* [WORK INSTRUCTIONS] Exact reproduction required: the lines below from the line with "Si 4.175 8.805 8.821" to the line with "Ni 2.567 7.072 13.469", both ends included, and no others.

* [RECORDS FOR THIS EXERCISE]
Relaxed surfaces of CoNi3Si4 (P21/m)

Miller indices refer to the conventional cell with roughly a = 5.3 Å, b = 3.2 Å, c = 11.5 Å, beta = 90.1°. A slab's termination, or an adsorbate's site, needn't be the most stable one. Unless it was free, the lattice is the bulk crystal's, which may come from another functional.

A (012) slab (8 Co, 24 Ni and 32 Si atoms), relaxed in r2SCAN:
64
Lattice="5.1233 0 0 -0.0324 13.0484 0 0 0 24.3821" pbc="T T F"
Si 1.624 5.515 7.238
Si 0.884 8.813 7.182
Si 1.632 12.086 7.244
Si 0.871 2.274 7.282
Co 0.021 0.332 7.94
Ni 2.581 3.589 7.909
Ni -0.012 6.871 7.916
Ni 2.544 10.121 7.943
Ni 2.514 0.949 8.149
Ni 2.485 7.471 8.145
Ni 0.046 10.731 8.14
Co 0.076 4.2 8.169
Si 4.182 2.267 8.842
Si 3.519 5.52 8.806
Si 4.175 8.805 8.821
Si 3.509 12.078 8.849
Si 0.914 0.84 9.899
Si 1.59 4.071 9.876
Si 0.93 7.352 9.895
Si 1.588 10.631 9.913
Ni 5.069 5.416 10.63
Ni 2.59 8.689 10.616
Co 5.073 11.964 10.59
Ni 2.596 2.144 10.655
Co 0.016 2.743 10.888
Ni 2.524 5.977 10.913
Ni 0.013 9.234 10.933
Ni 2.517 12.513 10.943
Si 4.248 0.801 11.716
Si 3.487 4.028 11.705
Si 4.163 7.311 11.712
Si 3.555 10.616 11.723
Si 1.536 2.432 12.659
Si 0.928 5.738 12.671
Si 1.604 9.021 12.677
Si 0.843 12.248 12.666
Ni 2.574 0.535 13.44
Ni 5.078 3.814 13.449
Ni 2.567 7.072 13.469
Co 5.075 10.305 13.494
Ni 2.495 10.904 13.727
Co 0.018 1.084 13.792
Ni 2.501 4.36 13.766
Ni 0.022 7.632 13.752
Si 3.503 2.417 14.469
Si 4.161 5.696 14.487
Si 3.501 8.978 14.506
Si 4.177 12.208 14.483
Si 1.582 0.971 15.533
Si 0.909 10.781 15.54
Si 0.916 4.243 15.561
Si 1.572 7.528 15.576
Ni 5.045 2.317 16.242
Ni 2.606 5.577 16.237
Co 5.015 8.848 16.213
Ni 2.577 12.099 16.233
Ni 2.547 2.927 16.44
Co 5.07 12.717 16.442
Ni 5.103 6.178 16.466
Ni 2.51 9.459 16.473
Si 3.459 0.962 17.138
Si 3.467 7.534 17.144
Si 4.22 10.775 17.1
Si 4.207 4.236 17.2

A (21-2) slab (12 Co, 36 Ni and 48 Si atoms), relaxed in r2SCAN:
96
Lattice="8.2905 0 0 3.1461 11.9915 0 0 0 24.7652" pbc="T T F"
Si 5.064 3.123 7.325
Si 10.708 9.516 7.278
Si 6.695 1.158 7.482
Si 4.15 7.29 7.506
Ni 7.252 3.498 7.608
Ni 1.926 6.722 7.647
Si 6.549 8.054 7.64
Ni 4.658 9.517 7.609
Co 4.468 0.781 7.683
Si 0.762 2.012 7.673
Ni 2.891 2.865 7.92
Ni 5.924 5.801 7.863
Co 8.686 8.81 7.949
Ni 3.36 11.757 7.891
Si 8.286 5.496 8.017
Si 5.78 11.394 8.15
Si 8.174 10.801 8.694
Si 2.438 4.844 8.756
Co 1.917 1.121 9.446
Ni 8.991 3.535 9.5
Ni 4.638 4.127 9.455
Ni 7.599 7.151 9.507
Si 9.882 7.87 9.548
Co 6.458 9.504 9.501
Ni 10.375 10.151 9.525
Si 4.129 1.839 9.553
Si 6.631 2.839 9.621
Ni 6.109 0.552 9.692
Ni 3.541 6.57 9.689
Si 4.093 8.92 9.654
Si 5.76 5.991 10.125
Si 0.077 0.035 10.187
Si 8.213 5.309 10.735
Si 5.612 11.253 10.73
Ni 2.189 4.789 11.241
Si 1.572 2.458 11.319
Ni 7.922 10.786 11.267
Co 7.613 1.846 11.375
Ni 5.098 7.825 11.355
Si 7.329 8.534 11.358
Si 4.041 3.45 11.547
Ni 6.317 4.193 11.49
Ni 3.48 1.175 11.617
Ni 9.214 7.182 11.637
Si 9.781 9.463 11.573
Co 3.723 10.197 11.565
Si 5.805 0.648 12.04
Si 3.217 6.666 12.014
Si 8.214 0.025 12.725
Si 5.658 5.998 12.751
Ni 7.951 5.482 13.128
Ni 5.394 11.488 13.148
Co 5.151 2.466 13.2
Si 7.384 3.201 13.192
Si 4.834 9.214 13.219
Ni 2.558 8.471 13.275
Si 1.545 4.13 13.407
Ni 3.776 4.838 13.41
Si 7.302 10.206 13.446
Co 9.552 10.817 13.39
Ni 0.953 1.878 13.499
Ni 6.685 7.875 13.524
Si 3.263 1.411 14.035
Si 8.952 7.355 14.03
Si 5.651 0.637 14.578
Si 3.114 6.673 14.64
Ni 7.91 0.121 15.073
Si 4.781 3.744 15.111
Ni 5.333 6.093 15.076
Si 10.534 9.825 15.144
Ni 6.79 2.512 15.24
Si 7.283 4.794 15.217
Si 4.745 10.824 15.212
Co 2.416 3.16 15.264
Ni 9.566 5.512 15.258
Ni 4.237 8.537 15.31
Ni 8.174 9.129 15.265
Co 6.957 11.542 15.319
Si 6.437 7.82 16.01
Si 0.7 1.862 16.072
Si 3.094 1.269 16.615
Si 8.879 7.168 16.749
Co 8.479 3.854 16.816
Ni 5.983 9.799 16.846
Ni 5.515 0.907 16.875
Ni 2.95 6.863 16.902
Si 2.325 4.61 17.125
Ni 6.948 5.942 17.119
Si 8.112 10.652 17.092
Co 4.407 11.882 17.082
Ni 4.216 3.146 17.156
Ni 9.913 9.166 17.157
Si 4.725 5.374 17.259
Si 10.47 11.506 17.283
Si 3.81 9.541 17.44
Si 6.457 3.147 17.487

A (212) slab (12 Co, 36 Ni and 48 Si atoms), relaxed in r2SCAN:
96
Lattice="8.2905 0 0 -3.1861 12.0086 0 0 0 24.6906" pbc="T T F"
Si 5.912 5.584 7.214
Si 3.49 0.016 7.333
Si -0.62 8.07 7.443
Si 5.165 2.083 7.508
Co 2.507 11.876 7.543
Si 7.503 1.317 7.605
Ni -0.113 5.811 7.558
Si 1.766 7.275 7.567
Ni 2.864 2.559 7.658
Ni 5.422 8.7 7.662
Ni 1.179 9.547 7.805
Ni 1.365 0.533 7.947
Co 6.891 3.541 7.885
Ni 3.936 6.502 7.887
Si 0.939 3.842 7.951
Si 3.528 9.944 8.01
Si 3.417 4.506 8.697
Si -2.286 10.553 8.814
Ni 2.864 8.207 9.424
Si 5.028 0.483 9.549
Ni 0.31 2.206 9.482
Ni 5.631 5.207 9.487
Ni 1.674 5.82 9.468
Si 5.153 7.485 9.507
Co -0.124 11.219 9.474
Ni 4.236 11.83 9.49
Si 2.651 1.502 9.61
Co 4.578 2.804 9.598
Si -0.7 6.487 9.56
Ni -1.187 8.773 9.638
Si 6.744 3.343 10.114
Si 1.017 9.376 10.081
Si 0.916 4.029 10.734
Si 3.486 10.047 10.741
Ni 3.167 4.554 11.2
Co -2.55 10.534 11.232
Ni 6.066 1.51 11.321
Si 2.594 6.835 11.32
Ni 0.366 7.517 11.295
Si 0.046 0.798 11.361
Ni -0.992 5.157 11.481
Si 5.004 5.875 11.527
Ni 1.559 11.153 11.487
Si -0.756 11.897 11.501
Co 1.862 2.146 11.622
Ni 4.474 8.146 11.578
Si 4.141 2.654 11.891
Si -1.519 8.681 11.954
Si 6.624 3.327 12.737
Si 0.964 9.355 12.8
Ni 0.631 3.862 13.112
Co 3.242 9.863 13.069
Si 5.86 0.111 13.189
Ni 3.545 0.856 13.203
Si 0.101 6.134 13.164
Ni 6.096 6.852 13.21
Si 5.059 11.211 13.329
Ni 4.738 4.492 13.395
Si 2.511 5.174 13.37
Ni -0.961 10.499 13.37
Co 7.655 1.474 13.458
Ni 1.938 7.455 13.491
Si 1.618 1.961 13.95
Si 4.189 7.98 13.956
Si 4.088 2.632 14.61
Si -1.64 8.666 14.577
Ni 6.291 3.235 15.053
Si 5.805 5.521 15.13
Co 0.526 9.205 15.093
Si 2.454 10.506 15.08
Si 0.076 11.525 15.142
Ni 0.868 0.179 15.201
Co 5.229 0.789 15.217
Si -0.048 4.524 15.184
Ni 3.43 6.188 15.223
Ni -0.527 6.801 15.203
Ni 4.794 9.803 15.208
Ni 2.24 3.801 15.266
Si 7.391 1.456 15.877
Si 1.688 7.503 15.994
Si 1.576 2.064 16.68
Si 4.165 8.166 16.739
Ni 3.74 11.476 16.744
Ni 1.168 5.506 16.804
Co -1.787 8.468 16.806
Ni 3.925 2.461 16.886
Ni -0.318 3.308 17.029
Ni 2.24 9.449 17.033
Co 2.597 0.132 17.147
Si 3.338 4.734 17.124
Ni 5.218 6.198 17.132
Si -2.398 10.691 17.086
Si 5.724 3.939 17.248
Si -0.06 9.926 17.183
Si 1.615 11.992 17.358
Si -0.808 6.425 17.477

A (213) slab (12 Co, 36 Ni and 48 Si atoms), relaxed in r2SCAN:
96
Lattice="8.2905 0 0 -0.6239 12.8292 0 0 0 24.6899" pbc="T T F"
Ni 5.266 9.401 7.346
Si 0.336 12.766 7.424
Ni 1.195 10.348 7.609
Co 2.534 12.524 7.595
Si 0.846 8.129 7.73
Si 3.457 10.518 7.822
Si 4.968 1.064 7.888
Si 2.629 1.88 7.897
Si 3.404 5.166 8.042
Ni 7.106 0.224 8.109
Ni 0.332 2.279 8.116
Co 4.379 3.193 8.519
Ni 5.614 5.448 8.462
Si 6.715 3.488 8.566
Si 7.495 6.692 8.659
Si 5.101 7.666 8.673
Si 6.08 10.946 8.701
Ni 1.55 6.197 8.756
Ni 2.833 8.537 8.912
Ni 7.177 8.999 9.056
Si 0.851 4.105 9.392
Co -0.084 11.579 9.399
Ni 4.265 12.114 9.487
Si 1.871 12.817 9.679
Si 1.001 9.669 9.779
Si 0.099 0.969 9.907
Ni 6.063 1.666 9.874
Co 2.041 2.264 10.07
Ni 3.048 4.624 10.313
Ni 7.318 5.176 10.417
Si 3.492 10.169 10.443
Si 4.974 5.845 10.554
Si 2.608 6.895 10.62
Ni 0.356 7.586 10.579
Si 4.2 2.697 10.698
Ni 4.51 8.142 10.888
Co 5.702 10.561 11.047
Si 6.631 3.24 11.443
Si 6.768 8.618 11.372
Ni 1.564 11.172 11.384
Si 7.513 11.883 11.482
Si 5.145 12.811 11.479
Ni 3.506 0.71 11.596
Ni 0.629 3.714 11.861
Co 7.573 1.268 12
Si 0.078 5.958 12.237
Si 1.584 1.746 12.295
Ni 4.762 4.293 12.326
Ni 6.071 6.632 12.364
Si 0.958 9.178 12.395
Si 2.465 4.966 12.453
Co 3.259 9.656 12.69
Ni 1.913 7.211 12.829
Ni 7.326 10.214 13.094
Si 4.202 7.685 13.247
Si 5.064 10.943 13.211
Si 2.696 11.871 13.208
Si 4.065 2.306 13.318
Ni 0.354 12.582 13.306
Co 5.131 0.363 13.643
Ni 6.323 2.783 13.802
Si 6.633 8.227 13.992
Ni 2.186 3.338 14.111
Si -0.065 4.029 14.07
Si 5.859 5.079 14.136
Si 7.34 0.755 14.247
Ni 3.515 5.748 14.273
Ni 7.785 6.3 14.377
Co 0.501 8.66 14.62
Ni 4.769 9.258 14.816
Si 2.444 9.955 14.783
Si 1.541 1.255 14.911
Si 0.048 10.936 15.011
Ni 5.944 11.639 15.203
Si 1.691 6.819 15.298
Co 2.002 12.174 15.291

* [WRITTEN SOLUTION]
Si 4.175 8.805 8.821
Si 3.509 12.078 8.849
Si 0.914 0.84 9.899
Si 1.59 4.071 9.876
Si 0.93 7.352 9.895
Si 1.588 10.631 9.913
Ni 5.069 5.416 10.63
Ni 2.59 8.689 10.616
Co 5.073 11.964 10.59
Ni 2.596 2.144 10.655
Co 0.016 2.743 10.888
Ni 2.524 5.977 10.913
Ni 0.013 9.234 10.933
Ni 2.517 12.513 10.943
Si 4.248 0.801 11.716
Si 3.487 4.028 11.705
Si 4.163 7.311 11.712
Si 3.555 10.616 11.723
Si 1.536 2.432 12.659
Si 0.928 5.738 12.671
Si 1.604 9.021 12.677
Si 0.843 12.248 12.666
Ni 2.574 0.535 13.44
Ni 5.078 3.814 13.449
Ni 2.567 7.072 13.469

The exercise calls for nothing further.